Keeping every word the same, return the listing from its first line until the line holding "When a C atom" has been returned as well.
┄┄┄┄┄┄
When dissociative electron attachment to gas-phase H3PO4 yielding H⁻ and HOPO2OH (parent molecule: phosphoric acid) is calculated with r2SCAN-D4//ωB97X-D3(BJ) (remark: not checked against measurements), the minimum energy thermochemically required for the reaction at 0 K is 3.72 eV.

When a C atom (in C9H17HfN2; bonded to H, 2 C and Hf; one of 5 alike) of the adsorbed product of the step Si-H* + HfCp(NMe2)3 → Si-Hf(C5H5)(NMe2)2* + HNMe2 on H-covered Si(100)-p(2×1) with all dimers doubly occupied (one H per dimer Si) (coverage 0.85 per nm²) is calculated with r2SCAN+rVV10 (remark: the product may have lower forms), the C-H bond distance is 1.08 Å, the smallest bond length d(C–C) is 1.41 Å, the largest bond length d(C–C) is 1.42 Å, the C-Hf bond distance is 2.52 Å and the height above the topmost non-hydrogen atom of the adsorbate-free surface is 2.7 Å.

When SiMe2(NMe2)2 adsorbed on hydroxylated anatase TiO2(001), with 4.7 terminal OH per nm² (coverage 0.78 per nm², intact) is calculated with r2SCAN+rVV10 (remark: not checked against measurements; the real surface's reconstruction is left out; at best metastable, as a reacted form is lower in r2SCAN+rVV10), the Ead (negative values indicate attraction to the surface) is -0.97 eV.

When MoCp adsorbed on Mo/N-terminated β-Mo2N(001) is calculated with optB88-vdW//rev-vdW-DF2 (remark: the same calculation in rev-vdW-DF2 missed its lab check), the formation energy w.r.t. Mo(s) + CH4(g) + H2(g) is 4.99 eV.

We ran HSE06-D3(BJ)//r2SCAN+rVV10 on the etch step (*O)3Zr(OH) + HF(g) + H2O(g) → (*O)3ZrF + H2O(g) + H2O(g) (HF replacing OH, with H2O as the proton's relay; Zr in place of the reacting Si atom) on single-silanol-terminated (101) surface of α-cristobalite SiO2 with a hydroxyl density of 4.9 nm⁻² (1.63 nm² cell) (remark: not checked against measurements) and found that its energy of the separated products relative to the separated reactants is -0.51 eV, its ΔE (separated reactants → adsorbed products) is -1.58 eV and its energy cost of releasing both volatile products from the surface into the gas phase is 1.07 eV.

We ran r2SCAN on an In atom (bonded to 5 O; 2.76 Å from the defect) at interstitial H (charge -1; as a hydroxyl; nearest metals Ga at 2.4 Å, In at 2.7 Å, In at 2.8 Å, Ga at 3.1 Å and Zn at 3.4 Å) in amorphous InGaZnO_x (In/Ga/Zn molar ratio 1/3/2) (remark: such values missed their lab check, which had only other elements; a learned potential made the glass; metals trap two of the electrons, and in HSE06 such forms are almost never as stable as charge +1; the sign means little, as η is near 1) and found that its C_Q(¹¹⁵In) is 137 MHz and its electric-field-gradient (EFG) asymmetry η is 0.95.

We ran PBEsol on r2SCAN geometries on Al substituting for In at the (110) antiphase boundary in InAs (indium arsenide) (F-43m, No. 216) (after sliding sideways from the ideal structure, charge 0) (remark: not checked against measurements; the reference site may not be converged) and found that its E_seg at the site nearest the fault plane, negative for binding is 0.191 eV and its ΔE_seg (most favorable site near the fault, negative = segregation favored) is 0.052 eV.

When the aqueous reaction H2O2 + SiF2(OH)(SiH3) → H2O + SiF2(OH)(OSiH3) (undissociated molecules at 1 mol/L in pure water, no explicit solvent) is calculated with r2SCAN-D4/SMD//B3LYP-D4 (remark: checked against only a few measurements), the reaction Gibbs energy ΔrG at 25 °C is -530.3 kJ/mol.

We ran B2GP-PLYP-D3(BJ)//ωB97X-D3(BJ) on gaseous GeMe2I2 (name: diiododimethylgermane) (remark: not checked against measurements) and found that its vertical ionization potential is 8.98 eV, its adiabatic ionization energy (rearranged cation) is 8.65 eV and its adiabatic electron affinity EA_ad is 1.18 eV.

When La-Nb co-doped m-ZrO2 (P21/c), 6.25 cat% La and 6.25 cat% Nb (stress-free, one quasi-random Zr28La2Nb2O64 cell) is calculated with r2SCAN (remark: not checked against measurements), the total energy relative to the ferroelectric orthorhombic phase (Pca21) is -30.4 meV per formula unit.

We ran LAK on intermetallic MgPd2 (Pnma, No. 62) (r2SCAN structure, axes b < a < c) and found that its average carrier speed at the Fermi level is 8.61 ×10⁵ m/s.

We ran HSE06 ΔSCF on r2SCAN+rVV10 geometries on a Cl atom (bonded to Ge of the surface) of the adsorbed product of the step MoO2Cl2 → MoO2Cl* + Cl* on clean (100) surface of germanium with p(2×2) ordering of buckled dimers (coverage 0.78 per nm²) (remark: its lab check passed, but had no case like this; the product may have lower forms) and found that its Cl 2p3/2 core ionization energy (relative to the vacuum level of the surface with no adsorbate, calibrated using one experimental peak) is 202.97 eV.

We ran r2SCAN on r2SCAN+rVV10 geometries on a C atom (bonded to 3 H and N; C-N 1.45 Å; one of 3 alike) of intact adsorbed Al(NMe2)3 on 0.25 ML O(hcp)/Ru(0001)-(2×2) (coverage 0.99 per nm²) and found that its ground-state QTAIM charge of C is 0.36 e, its final-state partial charge on C from Bader analysis, including the charge of the core hole is -0.73 e and its increase in the adsorbate's Bader electron population with the core hole (an overestimate of the charge transfer) is 0.53.

We ran r2SCAN+rVV10//rev-vdW-DF2 on solid Er(C11H20NO2)3 (C11H20NO2 has SMILES COCCN=C(C)C=C([O-])C(C)(C)C) (molecular crystal, space group P-1, 2 formula units per primitive cell) (remark: the same calculation in rev-vdW-DF2 missed its lab check on differences between like compounds) and found that its sublimation energy excluding zero-point and thermal contributions is 193.6 kJ/mol and its enthalpy of sublimation at 298 K, estimated as the static sublimation energy minus 2RT is 188.7 kJ/mol.

We ran LAK on r2SCAN geometries on an O atom (bonded to 1 Ga and 2 Zn at 1.81 to 1.96 Å) in amorphous Ga-Zn oxide (Ga:Zn = 1:5) (defect-free, quenched sample 1) (remark: such values missed their lab check; a learned potential made the glass; the sign means little, as η is near 1) and found that its ¹⁷O C_Q is -4.29 MHz.

When a surface Mo atom (bonded to 10 Mo, and to C and In of the adsorbate; level with the adsorbate-free surface's top heavy atom) beside the adsorbed product of the step InMe3 → InMe2* + Me* on clean Mo(110) surface (coverage 0.89 per nm²) is calculated with r2SCAN+rVV10 (remark: the product may have lower forms), the smallest bond length d(Mo–Mo) is 2.64 Å, the largest bond length d(Mo–Mo) is 3.29 Å, the bond length between surface Mo and adsorbate C is 2.45 Å and the bond length between surface Mo and adsorbate In is 3.02 Å.

When an In atom (bonded to 5 O; 3.99 Å from the defect) at an O vacancy (charge 0; the missing O was bonded to 1 In, 1 Ga and 2 Zn; nearest metals In at 1.9 Å, Zn at 2.0 Å, Zn at 2.2 Å, Ga at 2.3 Å and Zn at 3.6 Å) in InGaZnO4 (amorphous, low density, 5.53 g/cm³) is calculated with r2SCAN (remark: not checked against measurements; a learned potential made the glass; with the core hole its sign may differ), the In 1s BE shift (initial state only) vs. mean In BE of the defect-free film is -0.06 eV and the In 1s binding energy shift without final-state effects, relative to the same atom in the absence of the defect is 0.33 eV.

We ran PBE0-D3(BJ) on r2SCAN+rVV10 geometries on one NO molecule in organosilicate glass (SiCOH) with CH2 as a quarter of its bridges (modelled as Si32C16O48H32) (remark: not checked against measurements; the glass is a bond-switching model; the search can miss sites where the gas takes an electron or reacts; in some cells a lower site may be missing) and found that its solution energy at the most stable site (relative to the free gas, negative if bound, median of 5 cells) is -0.28 eV.

We ran LAK on r2SCAN geometries on rhombohedral InGaZnO4 (R3m) with H substituting for 6.25% of the O (3.1×10²¹ dopants per cm³) (crystal with Ga and Zn in separate layers, periodic array of neutral dopants, site beside 1 Ga and 3 Zn, at the undoped r2SCAN lattice, no spin-orbit coupling) (remark: not checked against measurements) and found that its height of the Fermi level above the conduction band bottom for rigid-band doping of the pure crystal to the same free-electron density is 1.952 eV and its g(EF) of the undoped host in the rigid-band model at equal electron concentration is 3.4e+21 per eV per cm³.

When the gas-phase dissociative ionization e⁻ + Co(CO)2(NO)(CNMe) → Co(CO)2(CNMe)⁺ + NO + 2 e⁻ (CNMe: methyl isocyanide) is calculated with ωB97M-V//ωB97X-D3(BJ) (remark: not checked against measurements; far from the other functionals; spin-contaminated), the minimum energy thermochemically required for the reaction at 0 K is 7.46 eV.

We ran PW6B95-D3(BJ)//ωB97X-D3(BJ) on the bimolecular gas-phase abstraction step H + AlF3 → AlF2 + HF (remark: the same calculation in ωB97M-V missed its lab check on activation energies; the saddle lies below the separated products) and found that its enthalpy of activation at 298 K (doublet pathway, from separated reactants) is 70.1 kJ/mol.

We ran ωB97X-D3(BJ) on the addition MoO2Br2(g) + Si2H6(g) → MoO(SiH3O)(SiH3)Br2(g) and found that its entropy of reaction at 298 K and 1 bar is -154.1 J/(mol K) and its ZPE contribution to the enthalpy of reaction is 9.1 kJ/mol.

We ran HSE06-D3(BJ)//r2SCAN+rVV10 on the reaction O-H* + AlMe2(OiPr) → O-AlMe(OiPr)* + CH4 (first ligand exchange) on hydroxylated monoclinic HfO2(001), with 7.6 bridging OH per nm² (1.06 nm² cell) (remark: r2SCAN+rVV10 missed its lab check on barriers) and found that its activation energy from the adsorbed state is 0.82 eV, its ΔETS (vs. separated reactants) is -2.12 eV and its reverse barrier from the adsorbed products is 0.86 eV.

We ran a collision-limit estimate on CCSD(T)//PBE0-D3(BJ) on the gas-phase reaction V(NtBu)Me3 → V(NtBu)Me2 + Me (remark: not checked against measurements) and found that its log10 of an upper bound on the high-pressure rate constant in s⁻¹ at 200 °C is -9.4, its log10 of an upper bound on the high-pressure rate constant in s⁻¹ at 300 °C is -4.5 and its log10 of an upper bound on the high-pressure rate constant in s⁻¹ at 400 °C is -1.1.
┄┄┄┄┄┄
(Solution to this exercise)
When dissociative electron attachment to gas-phase H3PO4 yielding H⁻ and HOPO2OH (parent molecule: phosphoric acid) is calculated with r2SCAN-D4//ωB97X-D3(BJ) (remark: not checked against measurements), the minimum energy thermochemically required for the reaction at 0 K is 3.72 eV.

When a C atom (in C9H17HfN2; bonded to H, 2 C and Hf; one of 5 alike) of the adsorbed product of the step Si-H* + HfCp(NMe2)3 → Si-Hf(C5H5)(NMe2)2* + HNMe2 on H-covered Si(100)-p(2×1) with all dimers doubly occupied (one H per dimer Si) (coverage 0.85 per nm²) is calculated with r2SCAN+rVV10 (remark: the product may have lower forms), the C-H bond distance is 1.08 Å, the smallest bond length d(C–C) is 1.41 Å, the largest bond length d(C–C) is 1.42 Å, the C-Hf bond distance is 2.52 Å and the height above the topmost non-hydrogen atom of the adsorbate-free surface is 2.7 Å.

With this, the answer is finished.